### DESCRIPTION OF THE TASK
Note the line where "triclinic Sn5CdTe3Se3; P1;" appears in the data below; write it out exactly, along with every line that comes after it to the end.

### GIVEN RECORDS
DFT results

crystal & space group & system & functional & remark & result \\
\hline
Mo$_2$WTaSe$_8$ & P$\bar{6}$m2 & point defect $\mathrm{V_{Mo}}^{0}$, 36-atom cell, from the pure elements & DFT-LDA & doubtful: it includes the strain energy of another functional's geometry & ΔE$_f$ 5.4 eV \\
InGaAlAs3 & Imm2 & (010) surface, 4.1 Å film & DFT-LDA & doubtful: it includes the strain energy of another functional's geometry & γ$_{surf}$ 0.6 J m⁻² \\
ordered W$_{0.5}$Mo$_{0.5}$Se$_2$ & Pmmn & 2D sheet, 1 layer & revPBE & - & electron affinity 3.6 eV \\
ordered Ge$_{0.9}$Sn$_{0.1}$ & R3m & point defect $\mathrm{V_{Ge}}^{0}$ (site 5 of 9), 30-atom cell, Sn-rich & GGA-PBE & doubtful: it includes the strain energy of another functional's geometry & ΔE$_f$ 1.9 eV \\
HfNb2C3 & Immm & - & GGA-PBEsol & - & heat of formation -0.8 eV atom⁻¹ \\
In$_2$Ni & I4/mcm & - & SevenNet-l3i5 (machine-learned potential) & - & average volume per atom 19 Å3/atom \\
Al$_4$RuMo & Cmmm & point defect $\mathrm{In_{Al}}$ (next to 9 Al, 2 Mo and 3 Ru), 1 in 24 & GGA-PBE & - & density of states within about 0.4 eV of the Fermi energy 0.824 states/eV per atom \\
rhombohedral BaTiO3 & R3m & La substituting for Ba, 25% La & rSCAN & doubtful & total spin magnetic moment of the cell 0.250 μ_B; largest local spin magnetic moment μ$_{spin}$ 0.056 μ_B \\
In$_3$P$_2$Sb & P3m1 & point defect $\mathrm{Te_{Sb}}$, under +2% of biaxial strain in the (0001) plane ({111} on the underlying cubic axes), 1 in 4 & GGA-PBEsol & doubtful & substitution energy E$_{sub}$ -0.2 eV \\
ordered Zr$_{0.5}$Ti$_{0.5}$S$_2$ & P$\bar{3}$m1 & point defect $\mathrm{V_{Zr}}^{0}$, 24-atom cell & PBE+D3(BJ) & doubtful: the moment doesn't fit the electron count, so bands are partly filled on this k-mesh & theoretical HOMO-LUMO energy gap ΔE$_{HL}$ 0.000 eV \\
(110)-oriented rutile GeO$_2$ surface & - & 6.3 Å film & GGA-PBEsol & - & avg. NN distance r$_{NN}$ 1.834 Å; film thickness (nucleus to nucleus) 5.900 Å; closest atom–atom distance 1.802 Å \\
(110)-oriented GaLiS$_2$ surface & I$\bar{4}$2d & 4.0 Å film & optB88-vdW & doubtful: it includes the strain energy of another functional's geometry & γ$_{surf}$ 0.5 J m⁻² \\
DFT results

compound; space group; system; functional; remark; result
MoSiGe; Cmmm; -; HSE06 hybrid DFT; -; density of states within about 0.4 eV of the Fermi level 0.074 states/eV per atom
monoclinic CuZnGaSe3; Cm; (010) surface, 7.9 Å slab; HSE06 hybrid DFT; -; calculated band gap 2.3 eV
orthorhombic PtAu; Cmmm; -; HSE06 hybrid DFT; doubtful: it includes the strain energy of another functional's geometry; formation energy 0.0 eV/atom
Si6CGe5; Pm; As substituting for Ge (site 2 of 5), 1 in 20; r2SCAN meta-GGA; -; density of states within about 0.4 eV of the Fermi level 0.076 states/eV per atom
tetragonal RaHN; I4mm; O-on-N substitution, 1/8 substitution; r2SCAN meta-GGA; -; "lattice constant a 4.188 Å; lattice constant c 6.700 Å; mean distance from the doped site to its nearest neighbour 0.983 Å; change in volume per atom 1.964 %"
tetragonal Mg4ScRh5; P4/mmm; (110) surface, 8.8 Å slab; rMS-RPBEl; doubtful: it includes the strain energy of another functional's geometry; surface energy 1.7 J/m2
monoclinic Mg2ZnCdS4; Cm; -; r2SCAN meta-GGA; -; volume 22 Å³/atom
trigonal CaMgIn; P31m; neutral Ca on the Mg site, simulation box of 27 atoms; DFT-LDA; -; density of states within about 0.4 eV of the Fermi level 0.612 states/eV per atom
tetragonal Zr3Zn4Se; I4/mcm; N-on-Se substitution, 1/4 substitution; HISS; -; density of states within about 0.4 eV of the Fermi level 0.369 states/eV per atom
orthorhombic Ti3TaGe2Si6; C222; neutral Ti monovacancy (next to 4 Ge and 6 Si), simulation box of 48 atoms; BEEF-vdW; -; density of states within about 0.4 eV of the Fermi level 0.317 states/eV per atom
TiPtAuCu; I-4m2; (100) surface, 9.7 Å film; r2SCAN meta-GGA; -; "mean distance to the nearest neighbour 2.669 Å; distance between the film's outermost nuclei 8.066 Å; shortest distance between two atoms 2.569 Å"
trigonal Na2UF6; P321; neutral Na monovacancy, 27-atom supercell, referenced to the pure elements; r2SCAN-L; doubtful: it includes the strain energy of another functional's geometry; formation energy 3.5 eV
monoclinic In2Al2N3P; Pm; neutral Al monovacancy (next to 3 N and 1 P), 32-atom supercell, referenced to the pure elements; HSE06 hybrid DFT; doubtful: it includes the strain energy of another functional's geometry; formation energy 4.0 eV
Ru4IrRhCo8; Pm; -; r2SCAN meta-GGA; -; magnetic moment 1.2 μB/atom
orthorhombic Ga2Al3PAs4; Imm2; neutral Al on the As site (site 2 of 4), simulation box of 30 atoms; GGA-PBEsol; doubtful; "net spin moment of the cell 0.339 μB; largest spin moment on one atom 0.046 μB"
orthorhombic Cu2SnSSe2; Cmc2_1; (110) surface, 11.8 Å slab; GGA-PBEsol; -; surface energy 0.4 J/m2
Mg5Pt6In; Immm; (001) surface, 6.3 Å film; optPBE-vdW; -; density of states within about 0.2 eV of the Fermi level 0.423 states/eV per atom
rhombohedral Cd2Zn3STe4; R3m; (11-20) surface, 8.6 Å slab; HISS; -; electron affinity 3.4 eV
monoclinic Hf4PdPtNi2Si4; Pm; -; HSE06 hybrid DFT; -; bulk modulus 164 GPa
tetragonal TiIr8; I4/mmm; (110) surface, 17.2 Å slab; GGA-PBEsol; -; density of states within about 0.2 eV of the Fermi level 1.118 states/eV per atom
trigonal Ta10Ga6C; P-31m; -; r2SCAN meta-GGA; -; "lattice constant a 7.685 Å; lattice constant c 5.252 Å"
triclinic Sn5CdTe3Se3; P1; -; PET-MAD-S 1.6 (machine-learned potential); -; bulk modulus 26 GPa
trigonal SrCoO6At; P312; neutral interstitial H atom, simulation box of 27 atoms; HSE06 hybrid DFT; -; "calculated widest gap near the Fermi level 1.738 eV; calculated gap between filled and empty levels 1.738 eV; net spin moment of the cell 1 μB"
rhombohedral Mg2Cd2S3Te; R3m; neutral Te monovacancy, 32-atom supercell, referenced to the pure elements; DFT-LDA; doubtful: it includes the strain energy of another functional's geometry; formation energy 2.9 eV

### REPLY TO THE EXERCISE
triclinic Sn5CdTe3Se3; P1; -; PET-MAD-S 1.6 (machine-learned potential); -; bulk modulus 26 GPa
trigonal SrCoO6At; P312; neutral interstitial H atom, simulation box of 27 atoms; HSE06 hybrid DFT; -; "calculated widest gap near the Fermi level 1.738 eV; calculated gap between filled and empty levels 1.738 eV; net spin moment of the cell 1 μB"
rhombohedral Mg2Cd2S3Te; R3m; neutral Te monovacancy, 32-atom supercell, referenced to the pure elements; DFT-LDA; doubtful: it includes the strain energy of another functional's geometry; formation energy 2.9 eV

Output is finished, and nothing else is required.